*Your objective*.
Word for word, copy the records that follow.

(Stored data)

Predictions of a model fitted to DFT (not first-principles results).

Q: What does ML-r2SCAN+rVV10 give for monoclinic ordered CoAsTe0.5Se0.5 (P21, #4)?
A: The E_form is -0.3 eV/atom.

Q: What does ML-r²SCAN give for a neutral Ti vacancy in Ba2Ti5O9 (P4/mmm) (Ti-rich)?
A: The formation enthalpy is 2.0 eV.

Task: estimate the ML-r²SCAN result for orthorhombic Ti3ThLa2BaO12 (Cmcm, #63).
Answer: hole effective mass mp* 2.9 m_0

Q: What does ML-r²SCAN give for monoclinic CoSc2Sr2Ge6P2N10 (C2/m, #12)?
A: The electron effective mass m* is 3 m_0.

Q: What does ML-r2SCAN+rVV10 give for P-4m2 AlInP2(112) [zincblende (110)] on P4/mmm TaRu(101) (remark: this method failed a lab check)?
A: The interface separation energy is 2.7 J m-2.

Q: What does ML-r²SCAN give for orthorhombic CrBa3N4 (Pnma, #62)?
A: The B0 is 66 GPa.

Q: What does ML-r²SCAN give for melt-quenched amorphous Co0.57B0.35Ta0.08 (remark: a learned potential made the glass)?
A: The gravimetric density is 9.2 g/cc.

Task: estimate the ML-HSE06 result for a zirconium dopant on an indium site in monoclinic InTm2Na3Se6 (C2/m, #12) (remark: further charges may be stable; 4f levels left out).
Answer: trap level Et − Ev (-/0) 2.1 eV

Q: What does ML-r²SCAN give for NaLiHfO3 (R-3c)?
A: The hole effective mass mp* is 2.1 m_0.

Q: What does ML-r2SCAN+U give for rhombohedral Y3CaO2N2 (R-3m, #166)?
A: The estimated bandgap energy is 0.0 eV.

Q: What does ML-r2SCAN+rVV10 give for hexagonal CaAgP(10-10) with an orthorhombic BaTiO3(100) overlayer (remark: this method failed a lab check)?
A: The interface separation energy is 1.6 J m-2.

Q: What does ML-HSE06 give for Cu4B4TeSe7 (P2)?
A: The total (electronic + ionic) dielectric constant is 9.

Task: estimate the ML-r²SCAN result for tetragonal ZnBeAu2 (P4/mmm, #123).
Answer: electron-phonon resistivity at 300 K 9 μΩ cm

Q: What does ML-r2SCAN+rVV10 give for glassy Hf0.5Ge0.28Se0.22 (remark: a learned potential made the glass)?
A: The gravimetric density is 10.4 g/cc.

Task: estimate the ML-r²SCAN result for orthorhombic In2MgCu2S5 (C2221, #20).
Answer: electronic contribution to the dielectric constant 7.2

Task: estimate the ML-r2SCAN+rVV10 result for orthorhombic SnLa2O5 (Pccn, #56).
Answer: electron effective mass m* 0.5 m_0

Q: What does ML-r²SCAN give for tetragonal GaMn2Li(110) (I4/mmm, #139)?
A: The work function is 3.5 eV.

Task: estimate the ML-r2SCAN+U result for Zn4CoO6 (R-3c) (remark: without LO-TO splitting).
Answer: highest Γ-point phonon frequency 632 cm⁻¹

Task: estimate the ML-r2SCAN+rVV10 with HSE06 band edges result for cubic CsCl(110)/cuprite Cu2O(110).
Answer: VBO (CsCl relative to Cu2O) -3.0 eV

Q: What does ML-r2SCAN+rVV10 give for trigonal ScSiS (P3m1, #156) (remark: without LO-TO splitting)?
A: The highest Γ-point phonon frequency is 423 cm⁻¹.

Q: What does ML-r²SCAN give for hexagonal Nb2Be3La2Si4Ge (P6/mmm, #191)?
A: The electron-phonon resistivity at 300 K is 31 μΩ cm.

Q: What does ML-r²SCAN give for Lu6Mo2NiFe9 (P4/mmm)?
A: The estimated bandgap energy is 0.0 eV.

Task: estimate the ML-r²SCAN result for monoclinic Bi2O3(10-1) (P21/c, #14) (from the bulk band edges).
Answer: IP 5.0 eV

Task: estimate the ML-r2SCAN+rVV10 result for amorphous Si52Fe34P14 oxide (remark: a learned potential made the glass).
Answer: gravimetric density 2.9 g/cc

Task: estimate the ML model of a learned potential result for glassy Si0.84Sr0.1Al0.06O1.87.
Answer: specific mass 2.4 g/cc

Task: estimate the ML-r2SCAN+rVV10 result for the ML PdSe2/PtTe interface.
Answer: work per unit area to rigidly separate the interface 0.3 J m-2

Task: estimate the ML-r²SCAN result for orthorhombic CuMnB(210) (Pnma, #62).
Answer: work function 4.8 eV

Task: estimate the ML-HSE06 result for Ba2La2Se5 (Pnma).
Answer: electronic contribution to the dielectric constant 5.9

Task: estimate the ML-r2SCAN+rVV10 result for P6222 NbSi2(10-10) on I41/amd Mo2N(001), fit 2 (remark: this method failed a lab check).
Answer: interface separation energy 3.5 J m-2

Task: estimate the ML-r²SCAN result for rhombohedral NiIr8 (R-3, #148).
Answer: B0 354 GPa

Task: estimate the ML-r2SCAN+rVV10 result for the ML Bi2Te3/Tl(0001) interface.
Answer: work per unit area to rigidly separate the interface 0.5 J m-2

Q: What does ML-r²SCAN give for Na in Au at 600 K?
A: The free energy change per solute atom on segregation from the bulk to grain boundaries is -0.2 eV.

*Your solution*.
Predictions of a model fitted to DFT (not first-principles results).

Q: What does ML-r2SCAN+rVV10 give for monoclinic ordered CoAsTe0.5Se0.5 (P21, #4)?
A: The E_form is -0.3 eV/atom.

Q: What does ML-r²SCAN give for a neutral Ti vacancy in Ba2Ti5O9 (P4/mmm) (Ti-rich)?
A: The formation enthalpy is 2.0 eV.

Task: estimate the ML-r²SCAN result for orthorhombic Ti3ThLa2BaO12 (Cmcm, #63).
Answer: hole effective mass mp* 2.9 m_0

Q: What does ML-r²SCAN give for monoclinic CoSc2Sr2Ge6P2N10 (C2/m, #12)?
A: The electron effective mass m* is 3 m_0.

Q: What does ML-r2SCAN+rVV10 give for P-4m2 AlInP2(112) [zincblende (110)] on P4/mmm TaRu(101) (remark: this method failed a lab check)?
A: The interface separation energy is 2.7 J m-2.

Q: What does ML-r²SCAN give for orthorhombic CrBa3N4 (Pnma, #62)?
A: The B0 is 66 GPa.

Q: What does ML-r²SCAN give for melt-quenched amorphous Co0.57B0.35Ta0.08 (remark: a learned potential made the glass)?
A: The gravimetric density is 9.2 g/cc.

Task: estimate the ML-HSE06 result for a zirconium dopant on an indium site in monoclinic InTm2Na3Se6 (C2/m, #12) (remark: further charges may be stable; 4f levels left out).
Answer: trap level Et − Ev (-/0) 2.1 eV

Q: What does ML-r²SCAN give for NaLiHfO3 (R-3c)?
A: The hole effective mass mp* is 2.1 m_0.

Q: What does ML-r2SCAN+U give for rhombohedral Y3CaO2N2 (R-3m, #166)?
A: The estimated bandgap energy is 0.0 eV.

Q: What does ML-r2SCAN+rVV10 give for hexagonal CaAgP(10-10) with an orthorhombic BaTiO3(100) overlayer (remark: this method failed a lab check)?
A: The interface separation energy is 1.6 J m-2.

Q: What does ML-HSE06 give for Cu4B4TeSe7 (P2)?
A: The total (electronic + ionic) dielectric constant is 9.

Task: estimate the ML-r²SCAN result for tetragonal ZnBeAu2 (P4/mmm, #123).
Answer: electron-phonon resistivity at 300 K 9 μΩ cm

Q: What does ML-r2SCAN+rVV10 give for glassy Hf0.5Ge0.28Se0.22 (remark: a learned potential made the glass)?
A: The gravimetric density is 10.4 g/cc.

Task: estimate the ML-r²SCAN result for orthorhombic In2MgCu2S5 (C2221, #20).
Answer: electronic contribution to the dielectric constant 7.2

Task: estimate the ML-r2SCAN+rVV10 result for orthorhombic SnLa2O5 (Pccn, #56).
Answer: electron effective mass m* 0.5 m_0

Q: What does ML-r²SCAN give for tetragonal GaMn2Li(110) (I4/mmm, #139)?
A: The work function is 3.5 eV.

Task: estimate the ML-r2SCAN+U result for Zn4CoO6 (R-3c) (remark: without LO-TO splitting).
Answer: highest Γ-point phonon frequency 632 cm⁻¹

Task: estimate the ML-r2SCAN+rVV10 with HSE06 band edges result for cubic CsCl(110)/cuprite Cu2O(110).
Answer: VBO (CsCl relative to Cu2O) -3.0 eV

Q: What does ML-r2SCAN+rVV10 give for trigonal ScSiS (P3m1, #156) (remark: without LO-TO splitting)?
A: The highest Γ-point phonon frequency is 423 cm⁻¹.

Q: What does ML-r²SCAN give for hexagonal Nb2Be3La2Si4Ge (P6/mmm, #191)?
A: The electron-phonon resistivity at 300 K is 31 μΩ cm.

Q: What does ML-r²SCAN give for Lu6Mo2NiFe9 (P4/mmm)?
A: The estimated bandgap energy is 0.0 eV.

Task: estimate the ML-r²SCAN result for monoclinic Bi2O3(10-1) (P21/c, #14) (from the bulk band edges).
Answer: IP 5.0 eV

Task: estimate the ML-r2SCAN+rVV10 result for amorphous Si52Fe34P14 oxide (remark: a learned potential made the glass).
Answer: gravimetric density 2.9 g/cc

Task: estimate the ML model of a learned potential result for glassy Si0.84Sr0.1Al0.06O1.87.
Answer: specific mass 2.4 g/cc

Task: estimate the ML-r2SCAN+rVV10 result for the ML PdSe2/PtTe interface.
Answer: work per unit area to rigidly separate the interface 0.3 J m-2

Task: estimate the ML-r²SCAN result for orthorhombic CuMnB(210) (Pnma, #62).
Answer: work function 4.8 eV

Task: estimate the ML-HSE06 result for Ba2La2Se5 (Pnma).
Answer: electronic contribution to the dielectric constant 5.9

Task: estimate the ML-r2SCAN+rVV10 result for P6222 NbSi2(10-10) on I41/amd Mo2N(001), fit 2 (remark: this method failed a lab check).
Answer: interface separation energy 3.5 J m-2

Task: estimate the ML-r²SCAN result for rhombohedral NiIr8 (R-3, #148).
Answer: B0 354 GPa

Task: estimate the ML-r2SCAN+rVV10 result for the ML Bi2Te3/Tl(0001) interface.
Answer: work per unit area to rigidly separate the interface 0.5 J m-2

Q: What does ML-r²SCAN give for Na in Au at 600 K?
A: The free energy change per solute atom on segregation from the bulk to grain boundaries is -0.2 eV.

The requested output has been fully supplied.